◆ TO DO
Say how many lines in the records hold the word "PBEsol", and give nothing but that number.

◆ SUPPLIED RECORDS
-=-=-
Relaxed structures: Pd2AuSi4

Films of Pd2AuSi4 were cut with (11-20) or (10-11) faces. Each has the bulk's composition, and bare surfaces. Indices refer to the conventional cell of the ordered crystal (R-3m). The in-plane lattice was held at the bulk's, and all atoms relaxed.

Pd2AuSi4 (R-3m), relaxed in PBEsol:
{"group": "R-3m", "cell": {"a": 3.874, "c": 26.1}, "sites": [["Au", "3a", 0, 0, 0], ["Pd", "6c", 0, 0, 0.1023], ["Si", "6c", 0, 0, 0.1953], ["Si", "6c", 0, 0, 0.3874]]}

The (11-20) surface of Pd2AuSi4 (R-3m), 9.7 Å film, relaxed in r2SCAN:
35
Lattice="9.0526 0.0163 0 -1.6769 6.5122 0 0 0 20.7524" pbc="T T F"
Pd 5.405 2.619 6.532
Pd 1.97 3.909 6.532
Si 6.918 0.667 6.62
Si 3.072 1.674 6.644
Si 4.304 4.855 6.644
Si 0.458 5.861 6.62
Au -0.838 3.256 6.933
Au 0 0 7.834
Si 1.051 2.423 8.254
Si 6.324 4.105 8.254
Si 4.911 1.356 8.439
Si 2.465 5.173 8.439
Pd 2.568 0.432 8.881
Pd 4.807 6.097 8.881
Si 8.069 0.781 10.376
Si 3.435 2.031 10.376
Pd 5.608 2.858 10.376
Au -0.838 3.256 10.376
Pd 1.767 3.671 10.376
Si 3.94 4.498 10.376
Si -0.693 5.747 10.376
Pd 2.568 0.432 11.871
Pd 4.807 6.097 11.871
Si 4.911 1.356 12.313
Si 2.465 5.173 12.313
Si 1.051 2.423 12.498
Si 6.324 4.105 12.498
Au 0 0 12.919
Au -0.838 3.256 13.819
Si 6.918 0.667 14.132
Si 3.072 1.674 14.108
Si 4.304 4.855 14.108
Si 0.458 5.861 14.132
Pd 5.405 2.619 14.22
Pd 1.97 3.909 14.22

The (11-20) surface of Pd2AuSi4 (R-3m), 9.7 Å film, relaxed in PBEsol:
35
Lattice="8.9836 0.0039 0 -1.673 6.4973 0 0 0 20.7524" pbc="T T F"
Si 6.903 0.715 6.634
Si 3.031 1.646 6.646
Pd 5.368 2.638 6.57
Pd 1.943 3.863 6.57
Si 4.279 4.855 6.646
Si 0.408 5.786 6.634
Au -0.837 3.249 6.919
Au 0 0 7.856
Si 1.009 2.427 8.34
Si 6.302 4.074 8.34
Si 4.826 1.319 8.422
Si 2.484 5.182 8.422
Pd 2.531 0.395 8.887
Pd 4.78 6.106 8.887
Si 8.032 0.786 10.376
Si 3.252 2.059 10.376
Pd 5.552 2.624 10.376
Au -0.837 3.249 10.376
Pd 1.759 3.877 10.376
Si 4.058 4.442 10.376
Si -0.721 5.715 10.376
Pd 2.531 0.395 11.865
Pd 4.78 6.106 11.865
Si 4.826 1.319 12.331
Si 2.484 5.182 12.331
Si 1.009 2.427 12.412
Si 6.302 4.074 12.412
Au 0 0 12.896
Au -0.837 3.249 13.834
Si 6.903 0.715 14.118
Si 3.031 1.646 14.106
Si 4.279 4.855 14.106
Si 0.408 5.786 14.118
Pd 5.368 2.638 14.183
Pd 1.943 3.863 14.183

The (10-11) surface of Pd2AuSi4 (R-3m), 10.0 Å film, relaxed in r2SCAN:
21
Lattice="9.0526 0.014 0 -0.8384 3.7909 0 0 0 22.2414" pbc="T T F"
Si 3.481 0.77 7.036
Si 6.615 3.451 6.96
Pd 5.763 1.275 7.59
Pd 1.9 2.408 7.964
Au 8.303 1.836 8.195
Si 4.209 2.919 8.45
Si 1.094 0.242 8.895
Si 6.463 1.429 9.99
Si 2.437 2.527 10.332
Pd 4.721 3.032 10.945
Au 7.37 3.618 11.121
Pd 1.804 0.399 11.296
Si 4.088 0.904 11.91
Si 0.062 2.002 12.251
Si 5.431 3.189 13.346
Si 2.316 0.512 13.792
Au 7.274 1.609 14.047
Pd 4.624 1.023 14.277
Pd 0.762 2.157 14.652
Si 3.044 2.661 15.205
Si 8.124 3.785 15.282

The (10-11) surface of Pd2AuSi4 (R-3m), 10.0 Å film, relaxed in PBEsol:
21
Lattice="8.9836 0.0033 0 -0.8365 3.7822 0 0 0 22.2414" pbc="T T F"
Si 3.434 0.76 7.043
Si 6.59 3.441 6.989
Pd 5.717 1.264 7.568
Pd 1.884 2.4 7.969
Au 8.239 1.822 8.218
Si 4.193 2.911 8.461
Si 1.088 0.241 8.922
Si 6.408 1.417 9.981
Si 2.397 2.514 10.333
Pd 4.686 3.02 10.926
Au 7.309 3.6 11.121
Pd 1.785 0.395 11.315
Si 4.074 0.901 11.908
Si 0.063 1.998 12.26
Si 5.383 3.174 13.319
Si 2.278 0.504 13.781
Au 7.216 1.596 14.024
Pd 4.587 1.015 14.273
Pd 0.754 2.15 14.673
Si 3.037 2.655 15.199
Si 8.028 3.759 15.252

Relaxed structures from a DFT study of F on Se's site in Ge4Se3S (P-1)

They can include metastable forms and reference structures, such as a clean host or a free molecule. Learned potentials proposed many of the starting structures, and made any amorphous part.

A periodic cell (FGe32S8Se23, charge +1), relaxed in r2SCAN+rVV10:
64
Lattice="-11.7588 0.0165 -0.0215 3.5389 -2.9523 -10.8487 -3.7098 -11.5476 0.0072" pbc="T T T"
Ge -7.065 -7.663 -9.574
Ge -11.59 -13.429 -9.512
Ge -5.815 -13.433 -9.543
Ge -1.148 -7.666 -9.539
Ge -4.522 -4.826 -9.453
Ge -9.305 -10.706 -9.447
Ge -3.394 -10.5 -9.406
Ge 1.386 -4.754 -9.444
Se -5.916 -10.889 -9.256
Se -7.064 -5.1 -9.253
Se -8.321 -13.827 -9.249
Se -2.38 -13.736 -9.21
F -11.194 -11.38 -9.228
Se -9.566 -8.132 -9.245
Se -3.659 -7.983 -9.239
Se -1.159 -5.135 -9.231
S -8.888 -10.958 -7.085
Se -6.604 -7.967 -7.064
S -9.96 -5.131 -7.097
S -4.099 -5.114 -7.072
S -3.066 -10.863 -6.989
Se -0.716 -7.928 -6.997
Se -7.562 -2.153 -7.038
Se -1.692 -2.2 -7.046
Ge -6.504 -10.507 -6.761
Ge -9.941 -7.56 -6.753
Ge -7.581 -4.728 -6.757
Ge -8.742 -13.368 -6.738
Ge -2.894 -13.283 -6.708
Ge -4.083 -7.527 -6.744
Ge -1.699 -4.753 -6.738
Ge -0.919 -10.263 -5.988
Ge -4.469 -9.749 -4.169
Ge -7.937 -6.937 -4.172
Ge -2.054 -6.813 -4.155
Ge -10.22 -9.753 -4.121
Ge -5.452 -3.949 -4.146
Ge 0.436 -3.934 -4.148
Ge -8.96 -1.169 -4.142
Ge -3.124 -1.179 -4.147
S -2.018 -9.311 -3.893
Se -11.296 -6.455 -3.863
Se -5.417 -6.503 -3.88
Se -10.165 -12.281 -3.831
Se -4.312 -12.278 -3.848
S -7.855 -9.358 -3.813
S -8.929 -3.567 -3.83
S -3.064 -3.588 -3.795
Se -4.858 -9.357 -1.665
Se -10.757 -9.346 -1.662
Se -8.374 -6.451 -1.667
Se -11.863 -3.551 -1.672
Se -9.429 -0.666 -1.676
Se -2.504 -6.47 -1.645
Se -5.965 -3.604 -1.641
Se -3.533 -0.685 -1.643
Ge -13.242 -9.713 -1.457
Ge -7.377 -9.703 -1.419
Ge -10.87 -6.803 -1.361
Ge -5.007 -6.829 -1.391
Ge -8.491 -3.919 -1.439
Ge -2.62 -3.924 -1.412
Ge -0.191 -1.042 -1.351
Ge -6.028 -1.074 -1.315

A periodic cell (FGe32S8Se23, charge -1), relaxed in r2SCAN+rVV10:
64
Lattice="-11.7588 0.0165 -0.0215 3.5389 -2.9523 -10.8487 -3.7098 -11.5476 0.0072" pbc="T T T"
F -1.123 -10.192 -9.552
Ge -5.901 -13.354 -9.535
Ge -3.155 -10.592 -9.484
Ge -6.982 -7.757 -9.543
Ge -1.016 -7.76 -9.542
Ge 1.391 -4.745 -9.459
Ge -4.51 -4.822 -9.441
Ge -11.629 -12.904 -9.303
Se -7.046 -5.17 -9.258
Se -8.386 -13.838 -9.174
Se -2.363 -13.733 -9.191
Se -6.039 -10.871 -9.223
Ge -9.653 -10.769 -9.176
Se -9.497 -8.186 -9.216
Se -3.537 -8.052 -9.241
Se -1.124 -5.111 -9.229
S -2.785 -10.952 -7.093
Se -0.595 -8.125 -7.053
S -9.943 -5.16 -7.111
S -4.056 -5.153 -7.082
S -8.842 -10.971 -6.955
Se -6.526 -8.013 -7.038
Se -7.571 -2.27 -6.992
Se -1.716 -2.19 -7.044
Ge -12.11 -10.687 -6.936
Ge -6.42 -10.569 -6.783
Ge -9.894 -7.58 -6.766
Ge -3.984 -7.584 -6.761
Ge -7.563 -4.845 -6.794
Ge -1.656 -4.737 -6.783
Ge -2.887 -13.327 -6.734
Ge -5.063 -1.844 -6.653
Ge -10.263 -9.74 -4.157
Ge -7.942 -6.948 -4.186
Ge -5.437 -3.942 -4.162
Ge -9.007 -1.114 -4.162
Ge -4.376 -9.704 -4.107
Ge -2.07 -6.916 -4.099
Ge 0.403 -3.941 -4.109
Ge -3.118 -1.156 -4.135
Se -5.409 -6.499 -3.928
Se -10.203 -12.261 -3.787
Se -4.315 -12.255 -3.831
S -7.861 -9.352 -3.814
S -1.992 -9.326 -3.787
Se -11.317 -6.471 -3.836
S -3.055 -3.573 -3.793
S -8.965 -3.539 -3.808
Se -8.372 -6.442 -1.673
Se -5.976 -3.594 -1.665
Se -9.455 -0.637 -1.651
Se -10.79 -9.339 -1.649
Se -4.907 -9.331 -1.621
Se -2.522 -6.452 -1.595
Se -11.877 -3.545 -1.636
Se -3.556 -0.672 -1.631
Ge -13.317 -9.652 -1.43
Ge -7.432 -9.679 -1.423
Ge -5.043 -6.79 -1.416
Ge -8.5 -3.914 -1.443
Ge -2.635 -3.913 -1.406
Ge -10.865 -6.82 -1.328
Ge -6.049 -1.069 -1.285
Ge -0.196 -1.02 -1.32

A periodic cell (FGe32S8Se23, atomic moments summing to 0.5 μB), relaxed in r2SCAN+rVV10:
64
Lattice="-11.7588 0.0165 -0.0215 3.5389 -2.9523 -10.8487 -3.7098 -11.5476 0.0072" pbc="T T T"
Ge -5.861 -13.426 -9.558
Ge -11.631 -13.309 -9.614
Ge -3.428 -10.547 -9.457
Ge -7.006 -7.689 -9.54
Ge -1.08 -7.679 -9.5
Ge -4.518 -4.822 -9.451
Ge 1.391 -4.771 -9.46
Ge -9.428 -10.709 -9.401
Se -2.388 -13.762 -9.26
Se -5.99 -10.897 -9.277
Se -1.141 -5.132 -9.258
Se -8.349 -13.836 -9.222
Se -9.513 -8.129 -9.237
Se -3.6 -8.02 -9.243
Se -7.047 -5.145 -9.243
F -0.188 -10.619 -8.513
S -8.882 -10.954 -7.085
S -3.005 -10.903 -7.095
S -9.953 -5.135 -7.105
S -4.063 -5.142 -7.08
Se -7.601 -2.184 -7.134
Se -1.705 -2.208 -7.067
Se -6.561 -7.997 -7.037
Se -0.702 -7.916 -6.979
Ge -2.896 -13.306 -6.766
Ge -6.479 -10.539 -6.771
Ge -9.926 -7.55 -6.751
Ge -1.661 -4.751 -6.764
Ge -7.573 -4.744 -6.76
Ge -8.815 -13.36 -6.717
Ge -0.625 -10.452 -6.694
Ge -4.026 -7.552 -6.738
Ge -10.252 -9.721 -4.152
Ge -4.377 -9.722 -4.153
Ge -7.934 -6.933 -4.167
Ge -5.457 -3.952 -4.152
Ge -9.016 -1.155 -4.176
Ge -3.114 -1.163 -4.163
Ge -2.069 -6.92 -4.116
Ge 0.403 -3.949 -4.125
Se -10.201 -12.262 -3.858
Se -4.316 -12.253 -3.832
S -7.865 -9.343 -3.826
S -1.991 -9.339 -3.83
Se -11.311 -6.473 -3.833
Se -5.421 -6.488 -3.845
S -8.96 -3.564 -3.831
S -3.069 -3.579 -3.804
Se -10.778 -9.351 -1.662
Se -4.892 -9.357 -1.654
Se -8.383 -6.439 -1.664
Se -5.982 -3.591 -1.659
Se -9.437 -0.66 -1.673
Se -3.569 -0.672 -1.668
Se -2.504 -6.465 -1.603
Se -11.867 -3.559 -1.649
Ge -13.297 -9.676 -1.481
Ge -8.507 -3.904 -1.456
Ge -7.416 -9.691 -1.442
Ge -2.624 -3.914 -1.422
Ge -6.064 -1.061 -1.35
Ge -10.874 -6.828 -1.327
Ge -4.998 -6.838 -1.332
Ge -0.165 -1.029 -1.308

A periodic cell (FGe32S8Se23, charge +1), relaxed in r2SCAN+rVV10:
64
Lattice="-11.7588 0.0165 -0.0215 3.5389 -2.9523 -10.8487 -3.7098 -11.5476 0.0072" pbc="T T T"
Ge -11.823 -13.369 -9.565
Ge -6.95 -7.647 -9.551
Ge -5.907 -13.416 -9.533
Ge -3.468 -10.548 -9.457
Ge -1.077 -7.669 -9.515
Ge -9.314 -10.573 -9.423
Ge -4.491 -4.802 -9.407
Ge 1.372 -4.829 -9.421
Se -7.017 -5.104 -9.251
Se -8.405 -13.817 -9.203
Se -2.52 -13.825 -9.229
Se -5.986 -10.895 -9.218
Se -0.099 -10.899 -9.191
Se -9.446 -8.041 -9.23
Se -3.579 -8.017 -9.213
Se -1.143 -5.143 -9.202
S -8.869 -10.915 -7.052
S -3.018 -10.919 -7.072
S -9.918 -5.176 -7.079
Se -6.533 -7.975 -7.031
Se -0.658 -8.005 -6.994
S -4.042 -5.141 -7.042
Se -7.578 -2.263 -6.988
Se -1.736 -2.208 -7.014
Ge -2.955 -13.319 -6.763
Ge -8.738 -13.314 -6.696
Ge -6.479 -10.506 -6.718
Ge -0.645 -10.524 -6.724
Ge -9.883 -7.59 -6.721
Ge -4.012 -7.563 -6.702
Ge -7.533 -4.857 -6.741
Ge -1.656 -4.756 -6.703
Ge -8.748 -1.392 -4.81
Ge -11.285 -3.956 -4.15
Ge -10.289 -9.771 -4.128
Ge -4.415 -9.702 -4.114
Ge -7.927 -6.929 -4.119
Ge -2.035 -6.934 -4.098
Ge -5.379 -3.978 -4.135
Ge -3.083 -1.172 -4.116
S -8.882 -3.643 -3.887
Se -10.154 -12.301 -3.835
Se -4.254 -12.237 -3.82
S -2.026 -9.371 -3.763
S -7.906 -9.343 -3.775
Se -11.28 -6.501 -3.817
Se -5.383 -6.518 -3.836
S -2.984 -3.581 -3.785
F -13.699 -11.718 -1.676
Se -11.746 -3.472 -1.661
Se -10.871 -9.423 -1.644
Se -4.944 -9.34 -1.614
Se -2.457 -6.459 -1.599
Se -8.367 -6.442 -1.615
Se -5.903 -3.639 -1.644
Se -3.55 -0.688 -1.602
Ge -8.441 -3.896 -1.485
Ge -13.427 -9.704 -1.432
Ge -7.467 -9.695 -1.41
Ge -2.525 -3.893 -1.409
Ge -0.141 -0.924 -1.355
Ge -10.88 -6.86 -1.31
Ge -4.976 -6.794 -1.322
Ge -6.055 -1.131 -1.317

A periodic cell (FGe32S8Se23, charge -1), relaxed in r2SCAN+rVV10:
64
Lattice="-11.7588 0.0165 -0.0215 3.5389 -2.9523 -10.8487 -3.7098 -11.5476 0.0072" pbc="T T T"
-=-=-
◆ SOLVED EXERCISE
3